* [Problem description]: Write out, word for word, only the data from its first line to the line containing "defect formation enthalpy ΔH$_f$: -0.7 eV".

═════ Data provided ═════

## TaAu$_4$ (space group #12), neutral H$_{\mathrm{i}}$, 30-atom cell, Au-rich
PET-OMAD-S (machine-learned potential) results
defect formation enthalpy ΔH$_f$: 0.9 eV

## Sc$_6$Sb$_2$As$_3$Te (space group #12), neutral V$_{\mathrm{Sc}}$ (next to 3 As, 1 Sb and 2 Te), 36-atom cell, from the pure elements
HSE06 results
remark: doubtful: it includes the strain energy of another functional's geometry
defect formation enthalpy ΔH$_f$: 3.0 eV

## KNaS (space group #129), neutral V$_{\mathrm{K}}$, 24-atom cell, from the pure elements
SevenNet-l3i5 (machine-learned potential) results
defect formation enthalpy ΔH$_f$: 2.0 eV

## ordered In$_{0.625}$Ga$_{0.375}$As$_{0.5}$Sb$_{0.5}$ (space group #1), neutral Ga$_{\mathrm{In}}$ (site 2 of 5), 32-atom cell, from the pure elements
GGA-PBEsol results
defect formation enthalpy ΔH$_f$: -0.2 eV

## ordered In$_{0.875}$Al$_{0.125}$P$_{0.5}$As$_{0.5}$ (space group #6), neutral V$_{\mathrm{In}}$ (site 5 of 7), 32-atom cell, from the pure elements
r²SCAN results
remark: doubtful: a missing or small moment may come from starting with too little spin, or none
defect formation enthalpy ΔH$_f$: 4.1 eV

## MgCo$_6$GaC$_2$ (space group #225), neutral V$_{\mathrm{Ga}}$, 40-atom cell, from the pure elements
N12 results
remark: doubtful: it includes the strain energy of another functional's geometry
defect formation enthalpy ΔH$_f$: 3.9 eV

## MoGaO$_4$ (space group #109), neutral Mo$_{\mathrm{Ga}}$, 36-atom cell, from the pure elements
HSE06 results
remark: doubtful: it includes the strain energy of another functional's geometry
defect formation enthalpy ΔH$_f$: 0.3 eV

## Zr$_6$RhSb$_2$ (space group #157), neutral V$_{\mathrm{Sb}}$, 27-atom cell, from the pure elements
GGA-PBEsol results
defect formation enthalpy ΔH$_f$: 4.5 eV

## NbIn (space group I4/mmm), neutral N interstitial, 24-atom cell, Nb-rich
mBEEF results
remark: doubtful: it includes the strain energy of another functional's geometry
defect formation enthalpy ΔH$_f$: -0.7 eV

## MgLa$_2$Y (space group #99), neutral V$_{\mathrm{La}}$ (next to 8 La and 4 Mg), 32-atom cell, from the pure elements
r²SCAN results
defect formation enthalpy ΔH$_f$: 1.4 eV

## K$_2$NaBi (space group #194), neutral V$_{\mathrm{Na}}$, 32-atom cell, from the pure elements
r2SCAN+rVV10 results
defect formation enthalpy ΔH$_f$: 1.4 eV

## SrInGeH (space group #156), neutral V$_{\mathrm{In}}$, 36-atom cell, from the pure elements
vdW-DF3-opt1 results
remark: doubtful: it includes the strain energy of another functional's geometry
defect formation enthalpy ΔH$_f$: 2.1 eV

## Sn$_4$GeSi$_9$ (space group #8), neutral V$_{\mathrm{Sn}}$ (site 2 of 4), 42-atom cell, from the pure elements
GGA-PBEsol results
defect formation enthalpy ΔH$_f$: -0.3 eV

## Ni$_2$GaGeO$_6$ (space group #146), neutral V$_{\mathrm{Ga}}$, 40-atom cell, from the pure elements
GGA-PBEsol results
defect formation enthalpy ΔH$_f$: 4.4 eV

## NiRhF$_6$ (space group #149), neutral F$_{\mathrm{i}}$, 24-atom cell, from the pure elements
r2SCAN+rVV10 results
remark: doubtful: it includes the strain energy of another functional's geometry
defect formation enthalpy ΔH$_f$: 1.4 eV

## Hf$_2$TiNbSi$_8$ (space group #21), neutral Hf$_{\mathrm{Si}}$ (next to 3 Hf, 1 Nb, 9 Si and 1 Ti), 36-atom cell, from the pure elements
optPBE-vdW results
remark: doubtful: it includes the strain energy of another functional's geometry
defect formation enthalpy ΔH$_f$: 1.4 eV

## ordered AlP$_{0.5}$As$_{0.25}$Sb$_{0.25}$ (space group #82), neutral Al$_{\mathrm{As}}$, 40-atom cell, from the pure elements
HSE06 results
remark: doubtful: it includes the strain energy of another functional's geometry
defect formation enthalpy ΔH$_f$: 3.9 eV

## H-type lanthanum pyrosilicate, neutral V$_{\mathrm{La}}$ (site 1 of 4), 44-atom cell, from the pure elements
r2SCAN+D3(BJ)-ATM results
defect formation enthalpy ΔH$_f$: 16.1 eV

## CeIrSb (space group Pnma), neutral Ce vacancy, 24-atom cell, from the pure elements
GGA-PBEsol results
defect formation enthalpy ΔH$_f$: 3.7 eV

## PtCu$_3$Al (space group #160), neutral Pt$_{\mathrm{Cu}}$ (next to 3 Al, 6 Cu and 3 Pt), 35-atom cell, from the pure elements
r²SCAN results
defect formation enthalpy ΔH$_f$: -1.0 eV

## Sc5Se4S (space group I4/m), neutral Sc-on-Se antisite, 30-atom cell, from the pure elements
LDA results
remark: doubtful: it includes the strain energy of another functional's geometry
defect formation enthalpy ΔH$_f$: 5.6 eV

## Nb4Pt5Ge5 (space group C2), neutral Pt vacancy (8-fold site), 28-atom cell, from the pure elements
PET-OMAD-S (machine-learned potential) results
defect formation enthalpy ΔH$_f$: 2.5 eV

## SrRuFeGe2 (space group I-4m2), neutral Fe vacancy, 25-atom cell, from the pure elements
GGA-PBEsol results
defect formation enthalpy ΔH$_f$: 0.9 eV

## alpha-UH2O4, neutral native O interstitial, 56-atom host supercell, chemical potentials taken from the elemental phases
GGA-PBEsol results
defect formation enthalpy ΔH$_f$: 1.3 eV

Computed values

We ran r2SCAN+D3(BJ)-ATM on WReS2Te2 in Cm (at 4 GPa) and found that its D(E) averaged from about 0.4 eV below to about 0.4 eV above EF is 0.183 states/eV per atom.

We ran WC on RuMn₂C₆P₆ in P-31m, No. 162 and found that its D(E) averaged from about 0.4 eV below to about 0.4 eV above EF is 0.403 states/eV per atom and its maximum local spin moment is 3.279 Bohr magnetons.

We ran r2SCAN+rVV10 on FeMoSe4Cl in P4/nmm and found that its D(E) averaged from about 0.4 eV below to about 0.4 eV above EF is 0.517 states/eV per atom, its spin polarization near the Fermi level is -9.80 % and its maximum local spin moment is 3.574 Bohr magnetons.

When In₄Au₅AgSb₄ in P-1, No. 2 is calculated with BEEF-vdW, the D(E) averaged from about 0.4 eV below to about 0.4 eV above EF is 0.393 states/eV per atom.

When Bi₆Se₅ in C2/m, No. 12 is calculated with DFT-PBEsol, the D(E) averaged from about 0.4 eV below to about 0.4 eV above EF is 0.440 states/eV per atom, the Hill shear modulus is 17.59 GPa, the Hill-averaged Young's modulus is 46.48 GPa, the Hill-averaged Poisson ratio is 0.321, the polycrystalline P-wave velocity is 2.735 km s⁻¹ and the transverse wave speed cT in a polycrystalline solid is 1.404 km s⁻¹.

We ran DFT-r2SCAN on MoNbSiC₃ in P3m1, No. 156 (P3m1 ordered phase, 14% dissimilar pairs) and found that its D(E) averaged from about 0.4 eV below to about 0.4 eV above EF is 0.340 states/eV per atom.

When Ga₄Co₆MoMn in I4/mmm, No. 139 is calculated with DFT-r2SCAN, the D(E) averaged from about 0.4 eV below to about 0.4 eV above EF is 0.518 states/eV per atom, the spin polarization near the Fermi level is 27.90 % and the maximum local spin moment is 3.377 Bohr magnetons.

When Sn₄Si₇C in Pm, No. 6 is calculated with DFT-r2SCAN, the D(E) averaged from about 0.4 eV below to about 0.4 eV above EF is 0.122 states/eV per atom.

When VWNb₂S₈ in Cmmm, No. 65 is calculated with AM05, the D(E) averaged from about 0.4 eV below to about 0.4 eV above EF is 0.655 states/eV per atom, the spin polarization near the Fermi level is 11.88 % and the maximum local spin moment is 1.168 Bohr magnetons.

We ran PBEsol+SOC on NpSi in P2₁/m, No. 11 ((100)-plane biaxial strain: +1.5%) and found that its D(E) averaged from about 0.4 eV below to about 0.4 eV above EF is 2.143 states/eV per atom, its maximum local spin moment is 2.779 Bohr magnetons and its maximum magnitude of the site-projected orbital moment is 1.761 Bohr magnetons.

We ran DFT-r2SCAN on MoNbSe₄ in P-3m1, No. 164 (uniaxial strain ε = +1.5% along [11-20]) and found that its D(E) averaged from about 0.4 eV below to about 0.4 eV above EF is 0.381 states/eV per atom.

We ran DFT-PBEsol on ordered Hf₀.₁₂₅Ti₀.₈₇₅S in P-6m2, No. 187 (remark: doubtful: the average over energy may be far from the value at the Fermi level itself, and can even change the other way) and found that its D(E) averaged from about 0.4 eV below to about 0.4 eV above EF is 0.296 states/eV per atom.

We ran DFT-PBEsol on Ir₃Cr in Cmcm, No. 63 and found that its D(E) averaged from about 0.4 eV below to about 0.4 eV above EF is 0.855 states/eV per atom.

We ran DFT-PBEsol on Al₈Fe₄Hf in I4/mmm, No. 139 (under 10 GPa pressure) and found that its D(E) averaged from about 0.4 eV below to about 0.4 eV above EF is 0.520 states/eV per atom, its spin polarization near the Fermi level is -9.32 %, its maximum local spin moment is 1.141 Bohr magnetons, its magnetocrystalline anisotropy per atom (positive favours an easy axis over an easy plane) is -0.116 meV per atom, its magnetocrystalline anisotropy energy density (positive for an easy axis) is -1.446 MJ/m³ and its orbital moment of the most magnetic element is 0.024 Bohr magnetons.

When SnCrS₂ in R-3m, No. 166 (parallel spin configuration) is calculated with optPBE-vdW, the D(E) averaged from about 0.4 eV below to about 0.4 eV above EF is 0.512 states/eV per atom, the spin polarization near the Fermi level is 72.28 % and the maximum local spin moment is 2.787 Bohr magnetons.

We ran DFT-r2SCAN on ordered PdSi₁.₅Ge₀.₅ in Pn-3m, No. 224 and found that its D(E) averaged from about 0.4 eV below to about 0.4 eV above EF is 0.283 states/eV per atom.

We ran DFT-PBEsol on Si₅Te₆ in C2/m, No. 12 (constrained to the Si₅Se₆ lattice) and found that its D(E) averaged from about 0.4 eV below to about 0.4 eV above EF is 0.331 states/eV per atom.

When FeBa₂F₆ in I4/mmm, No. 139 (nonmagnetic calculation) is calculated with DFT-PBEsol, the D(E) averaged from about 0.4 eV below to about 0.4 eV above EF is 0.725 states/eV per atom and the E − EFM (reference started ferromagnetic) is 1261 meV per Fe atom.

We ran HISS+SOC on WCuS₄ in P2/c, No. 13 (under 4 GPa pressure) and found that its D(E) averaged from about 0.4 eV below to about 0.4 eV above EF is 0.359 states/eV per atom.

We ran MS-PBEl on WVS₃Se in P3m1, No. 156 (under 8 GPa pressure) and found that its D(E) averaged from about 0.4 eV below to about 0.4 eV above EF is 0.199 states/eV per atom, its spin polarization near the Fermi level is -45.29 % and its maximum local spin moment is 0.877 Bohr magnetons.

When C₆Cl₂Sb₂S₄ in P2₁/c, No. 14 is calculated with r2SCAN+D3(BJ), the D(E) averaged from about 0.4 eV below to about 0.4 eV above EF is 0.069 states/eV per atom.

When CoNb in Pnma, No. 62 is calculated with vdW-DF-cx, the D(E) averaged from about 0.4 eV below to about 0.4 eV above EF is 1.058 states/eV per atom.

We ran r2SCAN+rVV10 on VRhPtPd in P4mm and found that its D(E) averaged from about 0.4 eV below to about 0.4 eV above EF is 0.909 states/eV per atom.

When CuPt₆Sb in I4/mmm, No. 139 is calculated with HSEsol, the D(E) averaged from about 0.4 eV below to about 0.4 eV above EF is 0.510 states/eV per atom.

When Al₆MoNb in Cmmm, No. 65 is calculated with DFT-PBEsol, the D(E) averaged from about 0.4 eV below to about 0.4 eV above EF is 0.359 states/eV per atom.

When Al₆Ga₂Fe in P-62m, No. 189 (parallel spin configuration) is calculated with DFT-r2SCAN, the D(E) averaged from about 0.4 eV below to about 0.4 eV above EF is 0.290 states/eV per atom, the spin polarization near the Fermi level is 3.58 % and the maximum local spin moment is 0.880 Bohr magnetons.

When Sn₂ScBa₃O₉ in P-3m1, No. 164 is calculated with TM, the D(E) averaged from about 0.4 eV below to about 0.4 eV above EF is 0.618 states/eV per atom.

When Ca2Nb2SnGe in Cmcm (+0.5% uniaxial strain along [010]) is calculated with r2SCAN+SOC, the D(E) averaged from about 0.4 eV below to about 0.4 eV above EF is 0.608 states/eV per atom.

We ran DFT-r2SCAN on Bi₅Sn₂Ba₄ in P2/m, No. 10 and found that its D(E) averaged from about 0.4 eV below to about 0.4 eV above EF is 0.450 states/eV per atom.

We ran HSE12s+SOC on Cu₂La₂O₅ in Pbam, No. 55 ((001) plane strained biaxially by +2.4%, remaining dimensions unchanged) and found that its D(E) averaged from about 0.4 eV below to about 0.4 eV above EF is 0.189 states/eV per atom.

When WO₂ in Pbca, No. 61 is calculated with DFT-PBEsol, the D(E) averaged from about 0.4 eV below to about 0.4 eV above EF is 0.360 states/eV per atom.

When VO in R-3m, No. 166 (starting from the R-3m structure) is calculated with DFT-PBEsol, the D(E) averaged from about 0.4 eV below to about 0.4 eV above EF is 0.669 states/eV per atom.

═════

* [Exercise solution]:
## TaAu$_4$ (space group #12), neutral H$_{\mathrm{i}}$, 30-atom cell, Au-rich
PET-OMAD-S (machine-learned potential) results
defect formation enthalpy ΔH$_f$: 0.9 eV

## Sc$_6$Sb$_2$As$_3$Te (space group #12), neutral V$_{\mathrm{Sc}}$ (next to 3 As, 1 Sb and 2 Te), 36-atom cell, from the pure elements
HSE06 results
remark: doubtful: it includes the strain energy of another functional's geometry
defect formation enthalpy ΔH$_f$: 3.0 eV

## KNaS (space group #129), neutral V$_{\mathrm{K}}$, 24-atom cell, from the pure elements
SevenNet-l3i5 (machine-learned potential) results
defect formation enthalpy ΔH$_f$: 2.0 eV

## ordered In$_{0.625}$Ga$_{0.375}$As$_{0.5}$Sb$_{0.5}$ (space group #1), neutral Ga$_{\mathrm{In}}$ (site 2 of 5), 32-atom cell, from the pure elements
GGA-PBEsol results
defect formation enthalpy ΔH$_f$: -0.2 eV

## ordered In$_{0.875}$Al$_{0.125}$P$_{0.5}$As$_{0.5}$ (space group #6), neutral V$_{\mathrm{In}}$ (site 5 of 7), 32-atom cell, from the pure elements
r²SCAN results
remark: doubtful: a missing or small moment may come from starting with too little spin, or none
defect formation enthalpy ΔH$_f$: 4.1 eV

## MgCo$_6$GaC$_2$ (space group #225), neutral V$_{\mathrm{Ga}}$, 40-atom cell, from the pure elements
N12 results
remark: doubtful: it includes the strain energy of another functional's geometry
defect formation enthalpy ΔH$_f$: 3.9 eV

## MoGaO$_4$ (space group #109), neutral Mo$_{\mathrm{Ga}}$, 36-atom cell, from the pure elements
HSE06 results
remark: doubtful: it includes the strain energy of another functional's geometry
defect formation enthalpy ΔH$_f$: 0.3 eV

## Zr$_6$RhSb$_2$ (space group #157), neutral V$_{\mathrm{Sb}}$, 27-atom cell, from the pure elements
GGA-PBEsol results
defect formation enthalpy ΔH$_f$: 4.5 eV

## NbIn (space group I4/mmm), neutral N interstitial, 24-atom cell, Nb-rich
mBEEF results
remark: doubtful: it includes the strain energy of another functional's geometry
defect formation enthalpy ΔH$_f$: -0.7 eV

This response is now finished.